(Task to carry out): Going down the data below, set down exactly the line with "- Pt₃Co (space" and each line after it through the line with "- W₇Ta (space"; no other lines.

- - - - - - -

- Y₅Si₃ (space group P6₃/mcm, hexagonal), Y-site La (8-fold site), 1 in every 20 substituted: WC (remark: doubtful: it includes the strain energy of another functional's geometry) substitution energy 0.7 eV
- In₃P₂As (space group P4̄m2, tetragonal), In-site Fe (site 2 of 3), 1 in every 24 substituted: DFT-r2SCAN substitution energy 1.4 eV
- Pt₃Co (space group I4/mmm, tetragonal), Co-site Zn, 1 in every 8 substituted: MACE-MPA-0 (machine-learned potential) substitution energy -0.9 eV
- W₇Ta (space group P4/mmm, tetragonal), Ta-site Nb, 1 in every 4 substituted: r2SCAN+rVV10 substitution energy 0.2 eV
- Ta3Sn (space group Pm-3n), Cu substituting for Sn, 1 in 8: PET-OMat-S (machine-learned potential) substitution energy 1.1 eV
- Hg₄Cd₂MgTe₇ (space group P1, triclinic), Hg-site In (site 2 of 4), 1 in every 8 substituted: revTPSS (remark: doubtful: it includes the strain energy of another functional's geometry) substitution energy 0.1 eV
- GaB₂P₂Sb (space group P3m1, trigonal), P-site As (next to 3 B and 1 Ga), 1 in every 8 substituted: DFT-HSE06 (remark: doubtful: it includes the strain energy of another functional's geometry) substitution energy 0.0 eV
- filled skutterudite Ru₄LaAs₁₂, As-site Sn, 1 in every 24 substituted: DFT-HSE06 substitution energy 1.3 eV
- Sr4Zn2AlSi5 (space group P-6m2), Ag substituting for Zn, 1 in 6: DFT (LDA) (remark: doubtful: it includes the strain energy of another functional's geometry) substitution energy 0.2 eV
- Pd (space group Fm3̄m, cubic), substitutional Zr dopant, 1 in every 27 substituted: DFT-PBEsol substitution energy -4.1 eV
- AlCuPt₂ (space group P4/mmm, tetragonal), Cu-site Cd, 1 in every 8 substituted: PET-OMAD-S (machine-learned potential) substitution energy 0.6 eV
- hexagonal CrSi₂, Si-site Mg, 1 in every 18 substituted: DFT-r2SCAN substitution energy 1.6 eV
- Bi₃Sr₅ (space group P6₃/mcm, hexagonal), Sr-site Ca (3-fold site), 1 in every 20 substituted: DFT-HSE06 substitution energy 0.2 eV
- PdSe₂ (space group Pa3̄, cubic), Pd-site Mg, 1 in every 8 substituted: DFT-PBEsol substitution energy -1.1 eV
- A15 IrTi₃ (space group Pm3̄n, cubic), Ir-site Re, 1 in every 8 substituted: optB88-vdW (remark: doubtful: it includes the strain energy of another functional's geometry) substitution energy 1.7 eV
- Rb2NbSeCl5 (space group I4mm), Mo substituting for Nb, 1 in 4: DFT-r2SCAN substitution energy 2.3 eV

- - - - - - -

(Result of the task):
- Pt₃Co (space group I4/mmm, tetragonal), Co-site Zn, 1 in every 8 substituted: MACE-MPA-0 (machine-learned potential) substitution energy -0.9 eV
- W₇Ta (space group P4/mmm, tetragonal), Ta-site Nb, 1 in every 4 substituted: r2SCAN+rVV10 substitution energy 0.2 eV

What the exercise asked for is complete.